◆ **Exercise goal**
Every line in the listing below from the one with "# Approximate values" through the one with "- lanthanum bismuth" is to be reproduced exactly, both ends included; leave out the rest.

◆ **Data supplied**

Segment Open

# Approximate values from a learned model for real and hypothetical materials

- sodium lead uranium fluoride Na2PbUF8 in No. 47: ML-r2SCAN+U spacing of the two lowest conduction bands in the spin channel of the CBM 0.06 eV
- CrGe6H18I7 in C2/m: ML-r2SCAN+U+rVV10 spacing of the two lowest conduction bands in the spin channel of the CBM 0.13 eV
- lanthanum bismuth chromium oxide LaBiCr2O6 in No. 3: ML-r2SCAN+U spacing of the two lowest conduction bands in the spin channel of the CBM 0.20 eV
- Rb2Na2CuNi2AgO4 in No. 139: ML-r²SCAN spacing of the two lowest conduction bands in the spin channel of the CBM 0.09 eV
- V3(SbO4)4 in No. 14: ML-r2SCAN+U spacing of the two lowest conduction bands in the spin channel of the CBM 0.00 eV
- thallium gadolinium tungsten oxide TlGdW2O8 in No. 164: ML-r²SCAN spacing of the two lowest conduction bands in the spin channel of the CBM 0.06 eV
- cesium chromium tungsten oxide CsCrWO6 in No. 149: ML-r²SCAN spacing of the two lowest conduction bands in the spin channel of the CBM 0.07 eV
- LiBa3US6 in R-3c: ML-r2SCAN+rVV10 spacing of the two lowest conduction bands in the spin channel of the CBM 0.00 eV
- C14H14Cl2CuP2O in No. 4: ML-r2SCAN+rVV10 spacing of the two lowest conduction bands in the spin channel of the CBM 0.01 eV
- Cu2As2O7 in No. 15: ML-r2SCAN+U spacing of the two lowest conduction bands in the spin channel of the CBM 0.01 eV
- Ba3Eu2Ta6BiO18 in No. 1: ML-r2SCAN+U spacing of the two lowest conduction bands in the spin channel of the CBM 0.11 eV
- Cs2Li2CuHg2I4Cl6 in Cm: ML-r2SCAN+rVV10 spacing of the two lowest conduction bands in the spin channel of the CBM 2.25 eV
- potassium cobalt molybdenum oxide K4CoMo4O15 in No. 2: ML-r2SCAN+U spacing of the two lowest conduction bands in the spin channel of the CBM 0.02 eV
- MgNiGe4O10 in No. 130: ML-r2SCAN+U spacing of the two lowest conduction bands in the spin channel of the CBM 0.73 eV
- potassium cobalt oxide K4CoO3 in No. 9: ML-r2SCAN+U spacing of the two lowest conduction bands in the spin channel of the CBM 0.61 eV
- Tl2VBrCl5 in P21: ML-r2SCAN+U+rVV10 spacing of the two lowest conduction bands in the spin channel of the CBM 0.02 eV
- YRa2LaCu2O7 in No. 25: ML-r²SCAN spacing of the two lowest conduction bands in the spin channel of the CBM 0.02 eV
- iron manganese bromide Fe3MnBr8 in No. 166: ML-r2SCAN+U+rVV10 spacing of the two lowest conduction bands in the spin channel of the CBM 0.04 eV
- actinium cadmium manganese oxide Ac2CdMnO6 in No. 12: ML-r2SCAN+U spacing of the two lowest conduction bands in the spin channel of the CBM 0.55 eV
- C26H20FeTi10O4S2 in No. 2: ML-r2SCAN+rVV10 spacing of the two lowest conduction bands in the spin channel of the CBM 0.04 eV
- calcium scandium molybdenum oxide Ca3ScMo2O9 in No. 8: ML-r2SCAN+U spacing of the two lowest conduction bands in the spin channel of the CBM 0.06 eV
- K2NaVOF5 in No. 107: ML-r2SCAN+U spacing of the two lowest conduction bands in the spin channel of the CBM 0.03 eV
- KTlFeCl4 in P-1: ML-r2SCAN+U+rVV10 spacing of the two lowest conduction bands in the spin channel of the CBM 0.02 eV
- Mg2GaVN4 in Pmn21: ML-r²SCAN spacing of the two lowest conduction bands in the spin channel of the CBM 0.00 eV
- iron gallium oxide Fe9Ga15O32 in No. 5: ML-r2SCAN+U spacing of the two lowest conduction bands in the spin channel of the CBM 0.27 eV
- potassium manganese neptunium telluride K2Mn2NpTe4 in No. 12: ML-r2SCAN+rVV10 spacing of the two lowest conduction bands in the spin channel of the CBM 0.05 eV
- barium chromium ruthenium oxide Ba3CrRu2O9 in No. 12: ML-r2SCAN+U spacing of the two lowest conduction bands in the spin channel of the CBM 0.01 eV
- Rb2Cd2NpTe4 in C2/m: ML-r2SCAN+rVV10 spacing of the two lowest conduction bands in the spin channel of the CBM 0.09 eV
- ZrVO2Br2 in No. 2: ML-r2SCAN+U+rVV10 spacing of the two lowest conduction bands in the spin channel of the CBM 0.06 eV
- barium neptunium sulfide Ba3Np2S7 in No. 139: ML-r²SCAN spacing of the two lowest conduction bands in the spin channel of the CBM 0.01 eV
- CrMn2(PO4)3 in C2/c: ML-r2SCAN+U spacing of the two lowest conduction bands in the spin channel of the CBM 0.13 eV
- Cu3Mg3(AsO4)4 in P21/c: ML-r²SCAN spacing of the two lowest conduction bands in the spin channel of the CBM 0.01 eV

Segment Closed
Segment Open

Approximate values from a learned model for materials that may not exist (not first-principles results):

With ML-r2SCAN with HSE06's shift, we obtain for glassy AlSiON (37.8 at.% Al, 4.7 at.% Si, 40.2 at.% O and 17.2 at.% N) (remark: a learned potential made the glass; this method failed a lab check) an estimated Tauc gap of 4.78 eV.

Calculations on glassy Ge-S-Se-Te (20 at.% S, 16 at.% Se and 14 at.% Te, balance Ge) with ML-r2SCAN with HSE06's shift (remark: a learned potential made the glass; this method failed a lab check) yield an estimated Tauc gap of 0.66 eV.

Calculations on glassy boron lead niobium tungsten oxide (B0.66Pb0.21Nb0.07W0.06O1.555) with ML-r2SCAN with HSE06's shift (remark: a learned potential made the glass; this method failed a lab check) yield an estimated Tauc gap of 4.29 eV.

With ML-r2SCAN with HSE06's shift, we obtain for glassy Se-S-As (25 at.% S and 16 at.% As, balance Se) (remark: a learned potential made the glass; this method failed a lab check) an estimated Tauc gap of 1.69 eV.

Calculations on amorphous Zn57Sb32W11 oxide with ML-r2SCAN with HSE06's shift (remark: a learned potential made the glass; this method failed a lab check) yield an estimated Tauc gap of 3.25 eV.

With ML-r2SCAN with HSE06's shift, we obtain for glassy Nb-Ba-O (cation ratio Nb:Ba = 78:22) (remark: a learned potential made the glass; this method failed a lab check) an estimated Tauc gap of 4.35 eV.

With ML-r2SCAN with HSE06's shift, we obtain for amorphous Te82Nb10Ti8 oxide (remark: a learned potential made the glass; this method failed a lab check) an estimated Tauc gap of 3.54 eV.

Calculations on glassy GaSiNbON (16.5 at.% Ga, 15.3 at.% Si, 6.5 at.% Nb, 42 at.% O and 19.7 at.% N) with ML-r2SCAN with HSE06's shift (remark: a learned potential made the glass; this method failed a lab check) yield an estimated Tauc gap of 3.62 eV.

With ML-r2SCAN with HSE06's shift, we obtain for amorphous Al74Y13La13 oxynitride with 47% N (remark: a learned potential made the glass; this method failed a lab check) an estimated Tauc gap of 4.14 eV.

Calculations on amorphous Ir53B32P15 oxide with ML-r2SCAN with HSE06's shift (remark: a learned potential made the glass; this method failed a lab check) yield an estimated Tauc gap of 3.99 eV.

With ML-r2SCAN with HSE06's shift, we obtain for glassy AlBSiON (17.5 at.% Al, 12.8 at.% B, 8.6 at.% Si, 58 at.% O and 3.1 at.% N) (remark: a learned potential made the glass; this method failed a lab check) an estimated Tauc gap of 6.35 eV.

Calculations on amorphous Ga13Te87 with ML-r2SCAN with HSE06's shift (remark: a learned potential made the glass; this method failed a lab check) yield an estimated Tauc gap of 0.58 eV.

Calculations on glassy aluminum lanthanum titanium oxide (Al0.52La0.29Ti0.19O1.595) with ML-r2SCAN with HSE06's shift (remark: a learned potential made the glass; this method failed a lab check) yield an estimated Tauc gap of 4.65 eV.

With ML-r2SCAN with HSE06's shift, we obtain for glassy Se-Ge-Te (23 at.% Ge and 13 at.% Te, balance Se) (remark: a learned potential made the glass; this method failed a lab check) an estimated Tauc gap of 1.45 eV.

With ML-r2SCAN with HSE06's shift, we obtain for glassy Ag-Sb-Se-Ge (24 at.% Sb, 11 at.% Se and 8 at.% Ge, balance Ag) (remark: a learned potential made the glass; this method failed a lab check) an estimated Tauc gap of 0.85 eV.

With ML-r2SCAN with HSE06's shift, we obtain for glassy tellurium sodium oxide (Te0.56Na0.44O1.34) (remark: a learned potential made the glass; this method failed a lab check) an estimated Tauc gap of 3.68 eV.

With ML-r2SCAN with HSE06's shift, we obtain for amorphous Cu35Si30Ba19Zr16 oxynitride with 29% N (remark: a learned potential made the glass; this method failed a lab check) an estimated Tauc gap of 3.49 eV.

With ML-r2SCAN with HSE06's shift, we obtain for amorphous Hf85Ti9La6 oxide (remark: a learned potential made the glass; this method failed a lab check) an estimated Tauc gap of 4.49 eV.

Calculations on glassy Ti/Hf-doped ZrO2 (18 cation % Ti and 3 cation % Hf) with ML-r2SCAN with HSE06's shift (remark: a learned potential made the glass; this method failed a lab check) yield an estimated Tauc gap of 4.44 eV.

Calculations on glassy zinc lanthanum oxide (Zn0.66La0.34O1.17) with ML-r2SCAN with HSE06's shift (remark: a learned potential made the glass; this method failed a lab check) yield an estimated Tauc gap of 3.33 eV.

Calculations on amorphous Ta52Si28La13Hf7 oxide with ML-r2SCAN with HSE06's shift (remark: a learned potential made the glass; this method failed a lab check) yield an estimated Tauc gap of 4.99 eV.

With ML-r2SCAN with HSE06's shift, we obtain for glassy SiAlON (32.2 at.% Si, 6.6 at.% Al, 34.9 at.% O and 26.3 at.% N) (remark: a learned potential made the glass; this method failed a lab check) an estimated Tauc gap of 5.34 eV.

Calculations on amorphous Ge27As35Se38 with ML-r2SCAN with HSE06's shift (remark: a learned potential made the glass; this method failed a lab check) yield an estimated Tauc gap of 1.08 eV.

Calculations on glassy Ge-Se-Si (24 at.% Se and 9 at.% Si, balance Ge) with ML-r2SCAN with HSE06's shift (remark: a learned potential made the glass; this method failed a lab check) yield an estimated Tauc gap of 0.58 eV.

Segment Closed

◆ **Answer**
# Approximate values from a learned model for real and hypothetical materials

- sodium lead uranium fluoride Na2PbUF8 in No. 47: ML-r2SCAN+U spacing of the two lowest conduction bands in the spin channel of the CBM 0.06 eV
- CrGe6H18I7 in C2/m: ML-r2SCAN+U+rVV10 spacing of the two lowest conduction bands in the spin channel of the CBM 0.13 eV
- lanthanum bismuth chromium oxide LaBiCr2O6 in No. 3: ML-r2SCAN+U spacing of the two lowest conduction bands in the spin channel of the CBM 0.20 eV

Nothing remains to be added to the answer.